AIM OF THE TASK:
From the entries below, extract every line that includes the word "biaxial".

[Start of section]

Q: What does r²SCAN+SOC give for Au4Pb (#87)?
A: The DOS within ~0.2 eV of E_F is 0.321 states/eV per atom.

Task: estimate the MS2 result for Ag3Al5 (#47).
Answer: DOS within ~0.2 eV of E_F 0.323 states/eV per atom

Q: What does PBEsol+D3(BJ) give for iodine (#139) (under 4 GPa)?
A: The DOS within ~0.2 eV of E_F is 0.444 states/eV per atom and the mean Fermi velocity ⟨v_F⟩ is 13.42 10⁵ m/s.

Task: estimate the HSE06 result for Hf2MoCd (P4/mmm) (on the lattice of Hf2MoIn).
Answer: DOS within ~0.2 eV of E_F 0.473 states/eV per atom and mean Fermi velocity ⟨v_F⟩ 5.170 10⁵ m/s

Task: estimate the r2SCAN result for MgAu5Sn (#123).
Answer: DOS within ~0.2 eV of E_F 0.354 states/eV per atom

Q: What does PBEsol+D3 give for Cu7Ag (#187) (+0.75% (10-10) biaxial strain)?
A: The DOS within ~0.2 eV of E_F is 0.329 states/eV per atom.

Q: What does r2SCAN give for TiFe4Ir (#216) (uniaxially strained by -1.2% along [001]) (remark: doubtful)?
A: The DOS within ~0.2 eV of E_F is 0.848 states/eV per atom, the spin polarization near the Fermi level is -58.65 %, the maximum spin magnetic moment on a single atom is 2.707 μB, the element-resolved orbital moment for the most magnetic element is 0.083 μB, the E_strain is 1.083 meV/atom and the uniaxial stress (tension positive) is -2.344 GPa.

Task: estimate the r²SCAN+SOC result for Ti2MoGe6 (#21) (-1% (001) biaxial strain).
Answer: DOS within ~0.2 eV of E_F 0.311 states/eV per atom, E_strain 3.161 meV/atom and mean in-plane stress (negative in compression) -3.395 GPa

Q: What does optPBE-vdW give for ordered ZrS0.5Te1.5 (#6)?
A: The DOS within ~0.2 eV of E_F is 0.201 states/eV per atom.

Task: estimate the r2SCAN result for WCo2Ni (I-4m2).
Answer: DOS within ~0.2 eV of E_F 0.698 states/eV per atom, mean Fermi velocity ⟨v_F⟩ 2.616 10⁵ m/s, spin polarization near the Fermi level 5.60 % and maximum spin magnetic moment on a single atom 1.461 μB

Q: What does r2SCAN give for RuPd2NiSi4 (#6) (uniaxially strained by +0.5% along [010])?
A: The DOS within ~0.2 eV of E_F is 0.220 states/eV per atom, the E_strain is 0.150 meV/atom and the uniaxial stress (tension positive) is 0.583 GPa.

Task: estimate the PBEsol result for Sr2CdAl7 (#115).
Answer: DOS within ~0.2 eV of E_F 0.224 states/eV per atom

Task: estimate the PBEsol result for Cd3PdGa3Sn2 (#189) (remark: doubtful).
Answer: DOS within ~0.2 eV of E_F 0.382 states/eV per atom

Q: What does PBEsol give for HfNi2Zn (P4/mmm)?
A: The DOS within ~0.2 eV of E_F is 0.637 states/eV per atom, the mean Fermi velocity ⟨v_F⟩ is 4.055 10⁵ m/s, the Voigt–Reuss–Hill shear modulus is 53.62 GPa, the aggregate Young's modulus Y (VRH) is 144.8 GPa, the elastic stiffness coefficient c11 is 196.9 GPa and the elastic stiffness coefficient c12 is 139.0 GPa.

Q: What does r2SCAN give for MnIr2Zn (#225) (remark: not the ground state)?
A: The DOS within ~0.2 eV of E_F is 0.726 states/eV per atom, the mean Fermi velocity ⟨v_F⟩ is 3.216 10⁵ m/s, the spin polarization near the Fermi level is 78.67 % and the maximum spin magnetic moment on a single atom is 3.344 μB.

Q: What does HSE06 give for Hf2VGe2 (#127)?
A: The DOS within ~0.2 eV of E_F is 0.350 states/eV per atom, the elastic stiffness coefficient c11 is -1404 GPa, the elastic stiffness coefficient c12 is 1786 GPa, the elastic stiffness coefficient c13 is 102.9 GPa, the elastic stiffness coefficient c33 is 255.5 GPa and the elastic stiffness coefficient c44 is 124.9 GPa.

Task: estimate the PBEsol result for MnCu4S5 (I-4) (+2% biaxial strain in the (001) plane, other dimensions held).
Answer: DOS within ~0.2 eV of E_F 0.493 states/eV per atom, spin polarization near the Fermi level 34.28 %, maximum spin magnetic moment on a single atom 1.743 μB and mean in-plane stress (negative in compression) 3.602 GPa

Task: estimate the rVV10 result for Cu4Si (#87) (uniaxially strained by +0.5% along [110]).
Answer: DOS within ~0.2 eV of E_F 0.255 states/eV per atom

Q: What does r²SCAN+D3(BJ) give for Ag3Cu4 (#139)?
A: The DOS within ~0.2 eV of E_F is 0.291 states/eV per atom.

Task: estimate the PBEsol result for Fe4PtPd (#216) (uniaxially strained by +2% along [001]).
Answer: DOS within ~0.2 eV of E_F 0.740 states/eV per atom, spin polarization near the Fermi level -5.77 %, maximum spin magnetic moment on a single atom 2.279 μB, magneto-crystalline anisotropy energy per atom (positive values indicate an easy axis) 0.106 meV/atom, magnetocrystalline anisotropy constant K (K > 0 for an easy axis) 1.379 MJ/m³ and element-resolved orbital moment for the most magnetic element 0.037 μB

Task: estimate the LDA result for HfNbSnS6 (#146).
Answer: DOS within ~0.2 eV of E_F 0.242 states/eV per atom

Q: What does PBEsol give for LaCoGa5 (#123)?
A: The DOS within ~0.2 eV of E_F is 0.348 states/eV per atom.

Task: estimate the WC result for MgLa2Co2 (#65) (uniaxially strained by +2.4% along [001]).
Answer: DOS within ~0.2 eV of E_F 1.143 states/eV per atom, spin polarization near the Fermi level -26.82 % and maximum spin magnetic moment on a single atom 0.793 μB

Task: estimate the PBEsol+SOC result for Mn5Rh (#123).
Answer: DOS within ~0.2 eV of E_F 1.502 states/eV per atom, maximum spin magnetic moment on a single atom 3.512 μB and maximum absolute site-resolved orbital moment m_orb 0.016 μB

[End of section]

RESPONSE BOX:
Q: What does PBEsol+D3 give for Cu7Ag (#187) (+0.75% (10-10) biaxial strain)?
Task: estimate the r²SCAN+SOC result for Ti2MoGe6 (#21) (-1% (001) biaxial strain).
Task: estimate the PBEsol result for MnCu4S5 (I-4) (+2% biaxial strain in the (001) plane, other dimensions held).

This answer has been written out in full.